### Your instructions
Give the number of lines below that contain the word "rhombohedral", and nothing else.

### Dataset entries

Task: estimate the PBE result for K2CuAs (#63) (at 3 GPa).
Answer: mh* (harmonic average over directions) 2.199 m₀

Calculated properties

Pb$_4$SOSeTe (space group P2/m, No. 10) by DFT (PBE) (remark: doubtful: the cell and its end members may not have kept one structure) -> mixing energy relative to Pb$_4$S$_2$SeTe and Pb$_4$O$_2$SeTe in the P2/m structure 42.71 meV per atom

compound & symmetry & case & method & surface energy σ [J m-2] \\
\hline
orthorhombic Sc$_5$Rh$_2$Ga$_4$ & Pbam, orthorhombic & (021) slab & DFT-r2SCAN & 1.6 \\
Y2AsS & R-3m & (10-17) surface & r2SCAN+rVV10 & 1.2 \\
tetragonal Pr$_2$CoAl$_4$Si$_2$ & I4/mmm, tetragonal & (001) slab, no spin & DFT-r2SCAN & 0.8 \\
Mg16TiAl12 & I-43m & (110) surface & DFT-r2SCAN & 0.7 \\
TiNbB4 & P6/mmm & (0001) surface & r2SCAN+rVV10 & 3.9 \\
hexagonal Sr$_2$NiGe$_3$ & P6/mmm, hexagonal & (11$\bar{2}$1) slab, no spin & DFT-r2SCAN & 0.9 \\
AgS2 & Pa-3 & (100) surface & DFT-r2SCAN & 0.3 \\
monoclinic Ca$_8$Mg$_8$(AsO$_4$)$_7$(SeO$_4$)F$_8$ & C2, monoclinic & (201) slab & DFT-r2SCAN & 0.7 \\
monoclinic LiLuCl$_4$ & P2/c, monoclinic & (010) slab & DFT-r2SCAN & 0.1 \\
BaPdTl & Pbcm & (001) surface & DFT-r2SCAN & 0.5 \\
tetragonal In$_2$AlSb$_3$ & I$\bar{4}$m2, tetragonal & (110) slab & r2SCAN+rVV10 & 0.8 \\
rhombohedral In$_6$Sn$_7$ & R$\bar{3}$m, rhombohedral & (11$\bar{2}$0) slab & RPBE & 0.2 \\
monoclinic Sr$_3$In$_2$UO$_9$ & P2$_1$/c, monoclinic & (010) slab & DFT-r2SCAN & 1.2 \\
CaLa2S2F4 & I4/mmm & (001) surface & DFT-r2SCAN & 0.5 \\
HfTi2N2 & Immm & (103) surface & r2SCAN+rVV10 & 2.1 \\
rhombohedral HfZr$_3$N$_4$ & R$\bar{3}$m, rhombohedral & (01$\bar{1}$5) slab & DFT-PBEsol & 2.0 \\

### Solution for this task
2